*What you should do:*
From the line with "Computed values" down to the final line of the records below, retype everything exactly and leave out the rest.
===============
crystal	space group	functional	shear elastic modulus [GPa]	elastic modulus [GPa]
hexagonal tungsten molybdenum carbide (W$_{3}$MoC$_{4}$)	No. 187	r2SCAN	286	691
hexagonal Re-Tc compound ReTc$_{3}$	No. 194	r2SCAN	137	363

Computed values

* Ni₂MnFe (space group #47), superlattice with a 3 + 3 repeat: DFT (PBEsol) (remark: doubtful) average nearest-neighbor distance around Mn (CN = 12) 2.490 Å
Calculated properties

Task: estimate the HSE06 result for the (11-20) surface of TaMo5 (P-3m1) (6.7 Å film).
Answer: work function 4.78 eV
===============
*Problem solution:*
Computed values

* Ni₂MnFe (space group #47), superlattice with a 3 + 3 repeat: DFT (PBEsol) (remark: doubtful) average nearest-neighbor distance around Mn (CN = 12) 2.490 Å
Calculated properties

Task: estimate the HSE06 result for the (11-20) surface of TaMo5 (P-3m1) (6.7 Å film).
Answer: work function 4.78 eV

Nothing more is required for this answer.